For the material below, output exactly the span from the line with "When non-crystalline 42.8HfO₂·41.6ZrO₂·15.6Y₂O₃" to the line with "We ran r2SCAN+rVV10 on non-crystalline Ge₁₉Sb₂₁Te₆₀", including both, and nothing besides.

_PROVIDED ENTRIES:_

________________

r²SCAN+rVV10 run on rubidium tetrachlorocuprate(II) (space group Cmce) finished: root-mean-square displacement of chlorine atoms along a at 298 K = 0.146 angstrom, √⟨u_b²⟩ of Cl at 298 K = 0.155 angstrom, rms thermal displacement of Cl atoms parallel to c at 298 K = 0.155 angstrom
First-principles data

We ran r2SCAN+rVV10 on amorphous Ti66Hf14Ta14Zr6 oxide (remark: a learned potential made the glass) and found that its mass density ρm is 5.536 g/cc, its modulus of elasticity in tension is 132 GPa, its average cation coordination number is 5.89, its mean bond length is 1.986 Å and its formation energy E_f is -3.35 eV atom⁻¹.
We ran r2SCAN+rVV10 on non-crystalline 43.9B₂O₃·56.1ZnO (remark: a learned potential made the glass) and found that its mass density ρm is 3.404 g/cc, its modulus of elasticity in tension is 58.5 GPa, its average cation coordination number is 3.68, its mean bond length is 1.674 Å and its formation energy E_f is -2.21 eV atom⁻¹.
We ran r2SCAN with HSE06's shift on amorphous Sn71Zn18Ga11 oxide (remark: a learned potential made the glass) and found that its computed optical band gap (Tauc) is 2.28 eV and its index of refraction at 633 nm is 2.061.
We ran r2SCAN with HSE06's shift on amorphous Ta40Zr39La21 oxide (remark: a learned potential made the glass) and found that its computed optical band gap (Tauc) is 4.96 eV and its index of refraction at 633 nm is 2.132.
We ran r2SCAN meta-GGA on non-crystalline 79.8HfO₂·12.4Al₂O₃·7.9MgO (remark: a learned potential made the glass) and found that its zero-frequency dielectric constant is 16.2.
When non-crystalline 39.9La₂O₃·60.1SrO is calculated with r2SCAN+rVV10 (remark: a learned potential made the glass), the mass density ρm is 5.331 g/cc, the modulus of elasticity in tension is 60.3 GPa, the average cation coordination number is 5.62, the mean bond length is 2.457 Å and the formation energy E_f is -3.33 eV atom⁻¹.
When non-crystalline 76.5SiO₂·23.5Y₂O₃ is calculated with r2SCAN+rVV10 (remark: a learned potential made the glass), the mass density ρm is 3.533 g/cc, the modulus of elasticity in tension is 82.5 GPa, the average cation coordination number is 4.95, the mean bond length is 1.970 Å and the formation energy E_f is -3.31 eV atom⁻¹.
When non-crystalline 90.1SiO₂·9.9Y₂O₃ is calculated with HSE06 hybrid DFT (remark: a learned potential made the glass), the computed electronic gap counting tail states is 5.93 eV.
We ran r2SCAN meta-GGA on glassy Si-Al-O-N (cation ratio Si:Al = 76:24, N/(N+O) = 0.19) (remark: a learned potential made the glass) and found that its zero-frequency dielectric constant is 5.56.
We ran r2SCAN+rVV10 on non-crystalline 66.7ZnO·30.8HfO₂·2.6Ga₂O₃ (remark: a learned potential made the glass) and found that its mass density ρm is 7.085 g/cc, its modulus of elasticity in tension is 107 GPa, its average cation coordination number is 4.83, its mean bond length is 2.028 Å and its formation energy E_f is -2.40 eV atom⁻¹.
When non-crystalline 56.7Al₂O₃·33.3HfO₂·10Nb₂O₅ is calculated with r2SCAN meta-GGA (remark: a learned potential made the glass), the zero-frequency dielectric constant is 13.9.
We ran r2SCAN+rVV10 on amorphous Sb15Ge13Te48Se24 (remark: a learned potential made the glass) and found that its mass density ρm is 5.314 g/cc, its modulus of elasticity in tension is 19.0 GPa, its ⟨CN⟩ is 2.52, its mean bond length is 2.669 Å and its formation energy E_f is -0.0376 eV atom⁻¹.
We ran r2SCAN+rVV10 on non-crystalline 52ZrO₂·35HfO₂·13Ta₂O₅ (remark: a learned potential made the glass) and found that its mass density ρm is 7.357 g/cc, its modulus of elasticity in tension is 131 GPa, its average cation coordination number is 6.40, its mean bond length is 2.097 Å and its formation energy E_f is -3.52 eV atom⁻¹.
When amorphous Al50Si30Ta20 oxide is calculated with HSE06 hybrid DFT (remark: a learned potential made the glass), the computed electronic gap counting tail states is 5.02 eV.
When amorphous Fe59B32Cr9 is calculated with r2SCAN meta-GGA (remark: a learned potential made the glass), the mass density ρm is 7.010 g/cc, the ⟨CN⟩ is 11.9, the mean bond length is 2.407 Å and the formation energy E_f is 0.000622 eV atom⁻¹.
When non-crystalline 84.4HfO₂·11.5TiO₂·4.2La₂O₃ is calculated with r2SCAN with HSE06's shift (remark: a learned potential made the glass), the computed optical band gap (Tauc) is 4.42 eV and the index of refraction at 633 nm is 2.099.
We ran r2SCAN with HSE06's shift on amorphous Sn38Al34Zn28 oxide (remark: a learned potential made the glass) and found that its index of refraction at 633 nm is 1.923.
When non-crystalline La₀.₄₄Zr₀.₃₅Al₀.₂₁O₀.₆₇N₀.₆₇ is calculated with r2SCAN meta-GGA (remark: a learned potential made the glass), the zero-frequency dielectric constant is 24.5.
We ran r2SCAN with HSE06's shift on non-crystalline Ge₂₇Sb₁₈Te₅₅ (remark: a learned potential made the glass) and found that its index of refraction at 1550 nm is 4.708.
We ran r2SCAN+rVV10 on non-crystalline Ge₄₈As₁₃Te₃₉ (remark: a learned potential made the glass) and found that its mass density ρm is 5.424 g/cc, its modulus of elasticity in tension is 32.9 GPa, its ⟨CN⟩ is 3.11, its mean bond length is 2.619 Å and its formation energy E_f is 0.0823 eV atom⁻¹.
When non-crystalline 42.8HfO₂·41.6ZrO₂·15.6Y₂O₃ is calculated with r2SCAN+rVV10 (remark: a learned potential made the glass), the mass density ρm is 6.823 g/cc, the modulus of elasticity in tension is 134 GPa, the average cation coordination number is 6.49, the mean bond length is 2.172 Å and the formation energy E_f is -3.74 eV atom⁻¹.
When non-crystalline 53.2In₂O₃·27Ga₂O₃·19.8GeO₂ is calculated with r2SCAN with HSE06's shift (remark: a learned potential made the glass), the index of refraction at 633 nm is 2.015.
We ran r2SCAN+rVV10 on non-crystalline 56.4HfO₂·33.1TiO₂·10.5Y₂O₃ (remark: a learned potential made the glass) and found that its mass density ρm is 7.094 g/cc, its modulus of elasticity in tension is 132 GPa, its average cation coordination number is 6.28, its mean bond length is 2.110 Å and its formation energy E_f is -3.64 eV atom⁻¹.
When non-crystalline 44.4ZrO₂·32.1HfO₂·14.2Nb₂O₅·9.3Y₂O₃ is calculated with r2SCAN+rVV10 (remark: a learned potential made the glass), the mass density ρm is 6.455 g/cc, the modulus of elasticity in tension is 129 GPa, the average cation coordination number is 6.56, the mean bond length is 2.127 Å and the formation energy E_f is -3.52 eV atom⁻¹.
When amorphous Zr90Ge5Te5 oxide is calculated with r2SCAN meta-GGA (remark: a learned potential made the glass), the zero-frequency dielectric constant is 21.9.
We ran r2SCAN+rVV10 on non-crystalline Si₀.₈₁B₀.₁₉O₁.₇₃₉N₀.₁₁₁ (remark: a learned potential made the glass) and found that its mass density ρm is 2.218 g/cc, its modulus of elasticity in tension is 60.8 GPa, its average cation coordination number is 3.78, its mean bond length is 1.591 Å and its formation energy E_f is -2.73 eV atom⁻¹.
We ran r2SCAN+rVV10 on non-crystalline Ge₁₉Sb₂₁Te₆₀ (remark: a learned potential made the glass) and found that its mass density ρm is 5.625 g/cc, its modulus of elasticity in tension is 21.4 GPa, its ⟨CN⟩ is 2.76, its mean bond length is 2.802 Å and its formation energy E_f is 0.0259 eV atom⁻¹.
We ran r2SCAN with HSE06's shift on non-crystalline 58.7In₂O₃·23.8SiO₂·17.5SnO₂ (remark: a learned potential made the glass) and found that its index of refraction at 633 nm is 2.022.
When amorphous Zr53Al47 oxide is calculated with r2SCAN+rVV10 (remark: a learned potential made the glass), the mass density ρm is 4.610 g/cc, the modulus of elasticity in tension is 151 GPa, the average cation coordination number is 5.70, the mean bond length is 2.014 Å and the formation energy E_f is -3.47 eV atom⁻¹.
When a-Ni₇₂Co₅Si₂₃ is calculated with r2SCAN meta-GGA (remark: a learned potential made the glass), the mass density ρm is 7.931 g/cc, the ⟨CN⟩ is 12.1, the mean bond length is 2.471 Å and the formation energy E_f is -0.258 eV atom⁻¹.
We ran r2SCAN meta-GGA on non-crystalline 92HfO₂·8MgO (remark: a learned potential made the glass) and found that its zero-frequency dielectric constant is 19.0.
When non-crystalline 23.5Ta₂O₅·40.7ZrO₂·35.8TiO₂ is calculated with r2SCAN+rVV10 (remark: a learned potential made the glass), the mass density ρm is 6.248 g/cc, the modulus of elasticity in tension is 114 GPa, the average cation coordination number is 6.04, the mean bond length is 2.028 Å and the formation energy E_f is -3.29 eV atom⁻¹.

________________

_RESULT FOR THIS TASK:_
When non-crystalline 42.8HfO₂·41.6ZrO₂·15.6Y₂O₃ is calculated with r2SCAN+rVV10 (remark: a learned potential made the glass), the mass density ρm is 6.823 g/cc, the modulus of elasticity in tension is 134 GPa, the average cation coordination number is 6.49, the mean bond length is 2.172 Å and the formation energy E_f is -3.74 eV atom⁻¹.
When non-crystalline 53.2In₂O₃·27Ga₂O₃·19.8GeO₂ is calculated with r2SCAN with HSE06's shift (remark: a learned potential made the glass), the index of refraction at 633 nm is 2.015.
We ran r2SCAN+rVV10 on non-crystalline 56.4HfO₂·33.1TiO₂·10.5Y₂O₃ (remark: a learned potential made the glass) and found that its mass density ρm is 7.094 g/cc, its modulus of elasticity in tension is 132 GPa, its average cation coordination number is 6.28, its mean bond length is 2.110 Å and its formation energy E_f is -3.64 eV atom⁻¹.
When non-crystalline 44.4ZrO₂·32.1HfO₂·14.2Nb₂O₅·9.3Y₂O₃ is calculated with r2SCAN+rVV10 (remark: a learned potential made the glass), the mass density ρm is 6.455 g/cc, the modulus of elasticity in tension is 129 GPa, the average cation coordination number is 6.56, the mean bond length is 2.127 Å and the formation energy E_f is -3.52 eV atom⁻¹.
When amorphous Zr90Ge5Te5 oxide is calculated with r2SCAN meta-GGA (remark: a learned potential made the glass), the zero-frequency dielectric constant is 21.9.
We ran r2SCAN+rVV10 on non-crystalline Si₀.₈₁B₀.₁₉O₁.₇₃₉N₀.₁₁₁ (remark: a learned potential made the glass) and found that its mass density ρm is 2.218 g/cc, its modulus of elasticity in tension is 60.8 GPa, its average cation coordination number is 3.78, its mean bond length is 1.591 Å and its formation energy E_f is -2.73 eV atom⁻¹.
We ran r2SCAN+rVV10 on non-crystalline Ge₁₉Sb₂₁Te₆₀ (remark: a learned potential made the glass) and found that its mass density ρm is 5.625 g/cc, its modulus of elasticity in tension is 21.4 GPa, its ⟨CN⟩ is 2.76, its mean bond length is 2.802 Å and its formation energy E_f is 0.0259 eV atom⁻¹.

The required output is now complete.